## EXERCISE DESCRIPTION
Find how many lines of the records hold the string "phonon" and reply with only that total.

## Collected data
────

{"compound": "KMn4GaSe2", "space_group": "P4/mmm", "method": "ML-r²SCAN", "ε∞ (r2SCAN)": 9.0}
{"compound": "amorphous 72.4Ta2O5·27.6GeO2", "method": "ML-r2SCAN+rVV10", "remark": "a learned potential made the glass", "ρ [g/cm³]": 6.96}
{"compound": "ML GaTe/Hf (10-10)", "method": "ML-r2SCAN+rVV10 with HSE06 band edges", "remark": "this method failed a lab check", "barrier height ΦBn [eV]": 1.20}
{"compound": "YPd7In2", "space_group": "I4/mmm, No. 139", "method": "ML-r²SCAN", "ΔEf [eV/atom]": -0.64}
{"compound": "Sc5O2", "space_group": "C2/m", "method": "ML-r²SCAN", "ΔEf [eV/atom]": -1.79}
{"compound": "Mg4P6ON12", "space_group": "I-43m, No. 217", "system": "(110) slab", "method": "ML-r²SCAN", "ionization energy [eV]": 5.49}
{"compound": "RuB2 on Si(111), with segregated Ag", "method": "ML-r²SCAN", "interface energy E_int [J m-2]": 1.21}
{"compound": "I4/mcm W2B (211)/Pnnm FeP2 (010)", "method": "ML-r2SCAN+rVV10 with HSE06 band edges", "remark": "this method failed a lab check", "barrier height ΦBn [eV]": 0.27}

# Properties predicted by machine learning for possibly hypothetical materials (not first-principles results)

When triclinic PuMn2Ga2S5O3 [P-1, No. 2] (at T = 300 K) is calculated with ML-r²SCAN+rVV10, the specific-heat-weighted anharmonic phonon linewidth in percent of frequency is 2.70.
When hexagonal SrMnH9 [P63/mmc, No. 194] is calculated with ML-DFT (r2SCAN), the in-plane (ab) hole effective mass is 2.47 m_0.
We ran ML-DFT (r2SCAN) on trigonal Sr4Ti3In2Ga6Ni4Ir3 [P3m1, No. 156] and found that its Poisson ratio is 0.294.
We ran ML-r²SCAN+SOC on RbLiLuAlPo2O2 [I4mm] and found that its magnitude of the conduction-band spin splitting is 3.5 meV.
Estimates, from a fitted model

# ML-estimated bulk modulus K [GPa]; ML-estimated Debye characteristic temperature [K]; ML-estimated formation enthalpy [eV/atom]; ML-estimated melting temperature [K]
LaYIn: 51, 201, -0.50, 1528
Na0.8016Al1.024Si1.979Ag0.2004O6 [C2/c]: 135, 699, -3.1, 1537
Zn0.89Cd0.11S: 75, 323, -1.0, 1723
Ho2CuNiC4O7: 73, 346, -1.8, 1306
Ca2NiHC3: 70, 432, -0.28, 1343
VSnMo: 160, 378, -0.09, 1689
Sr0.05Eu1.95S3: 77, 261, -2.2, 1812
YNI: 35.7, 208, -1.6, 1425
Na0.96Ba0.032Ga0.968Y0.04Si2O6: 119, 637, -2.9, 1626
Mn9S8: 59, 308, -1.0, 1776
cubic Mg0.997Fe1.998Cr0.002Ba0.003O4 [No. 227]: 168, 608, -2.1, 1868
Dy2H4Cd3O12: 86, 314, -1.5, 985
Al2Si0.935O4.408F1.88H0.12: 163, 842, -3.5, 1631
Co3N: 207, 429, 0.03, 1312
K1.63In0.37: 5.6, 110, -0.04, 454
Gd3LuMn3P6O24: 104, 455, -3.0, 1537
LiNa3(RhO3)2: 89, 427, -1.5, 1183
Fe2.73Ti0.27O4: 181, 533, -1.8, 1673
Eu2CdBAs3: 50, 218, -0.77, 1308
CrZrInC: 139, 403, -0.44, 1848
Hf3Sc: 88, 245, -0.09, 2085
ZrPt2: 199, 248, -1.0, 2203
SmTe2: 62, 207, -1.4, 1664
As2RuO7: 63, 398, -1.3, 1147
BaKF3: 40.1, 281, -3.7, 1324
Ti2MgC: 112, 556, -0.54, 1890
Na3GaAs2: 30.0, 255, -0.54, 999
K0.9Na1.1MgC2O6: 57, 482, -2.1, 1053
Co3Ga: 175, 368, -0.17, 1369
Ti0.88Zr0.12O2: 186, 655, -3.3, 1932
monoclinic CaMg(GeO3)2 [No. 15]: 106, 514, -2.6, 1671
Zr6BN9: 222, 555, -1.7, 2353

According to an ML model of a dielectric-dependent hybrid + SOC, the interface of LaGaO$_{3}$ with Ba$_{0.5}$Ca$_{0.5}$GeO$_{3}$ on a (001) KTaO$_{3}$ substrate (remark: this method failed a lab check) has a hole barrier from the first layer into the second of -0.07 eV.
According to ML-r²SCAN+rVV10, CaY$_{2}$Se$_{2}$S$_{2}$ (space group Pnma, orthorhombic) (remark: without LO-TO splitting) has a highest zone-center phonon frequency of 317 cm⁻¹.
According to ML-PBEsol, a (001)-oriented surface of SrCoAsH (space group P4/nmm, tetragonal) has a surface energy of 0.72 J/m².
At the ML-r²SCAN with HSE06 band edges level, an O-on-F antisite (OF) in Ca$_{2}$Y(CO$_{3}$)$_{2}$F$_{3}$ (space group Pbcn, orthorhombic) (under the most favorable growth conditions for the defect) (remark: further charges may be stable) shows a formation energy with Fermi level in mid gap of 0.29 eV.
At the ML-r2SCAN level, La$_{2}$Mg$_{3}$Re (space group Pmm2, orthorhombic) shows a shear modulus of 22.1 GPa.
At the ML-r²SCAN+rVV10 level, ZnIn$_{2}$Se$_{4}$(100) [I$\bar{4}$] grown on Bi$_{2}$GeO$_{5}$(100) [Cmc2$_{1}$] (remark: this method failed a lab check) shows a work of separation of 0.63 J/m².
At the ML-r2SCAN level, a (001)-oriented surface of LiFeN (space group P4/nmm, tetragonal) shows a work function of 2.15 eV.
According to ML-r²SCAN+D3, glassy As-Ge-Ga-Se (23 at.% Ge, 16 at.% Ga and 10 at.% Se, balance As) (remark: a learned potential made the glass) has a formation energy of -0.17 eV/atom.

At the ML-r2SCAN level, the (10-13) surface of LaCuAl in P63/mmc shows a surface energy of 1.0 J/m2.

At the ML-r2SCAN level, the (110) surface plane of Cu₇Se₄ in P4̄3m shows a surface energy of 0.4 J/m2.

At the ML-r2SCAN level, the (022̄1) surface plane of RuIr₂Zn₉ in R3̄m shows a surface energy of 1.3 J/m2.

At the ML-PBEsol level, the (202̄1) surface plane of HfCr₈CoGeB in P6̄2m shows a surface energy of 3.0 J/m2.

At the ML-r2SCAN level, the (130) surface of Hf3MgO in Cmcm shows a surface energy of 1.6 J/m2.

According to ML-r2SCAN, the (011) surface plane of Au₃Ga₂ in Pnma has a surface energy of 0.7 J/m2.

According to ML-r2SCAN+rVV10, the (202̄1) surface plane of Sr₃Ti₃NbMo₂Pd in P3̄m1 has a surface energy of 0.9 J/m2.

According to ML-r2SCAN, the (114) surface plane of TiPd₄Zr₃ in I4/mmm has a surface energy of 1.6 J/m2.

According to ML-r2SCAN, the (10-10) surface of AlSb in P63mc has a surface energy of 0.6 J/m2.

At the ML-r2SCAN level, the (112̄) surface plane of Sr₂CrSbO₆ in P2₁/c shows a surface energy of 1.4 J/m2.

According to ML-r2SCAN, the (001) surface of Zr3CoIr in C2/m has a surface energy of 1.8 J/m2.

At the ML-r2SCAN+rVV10 level, the (011) surface of CdIr2Se4 in P21 shows a surface energy of 0.9 J/m2.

────

## RESULT
2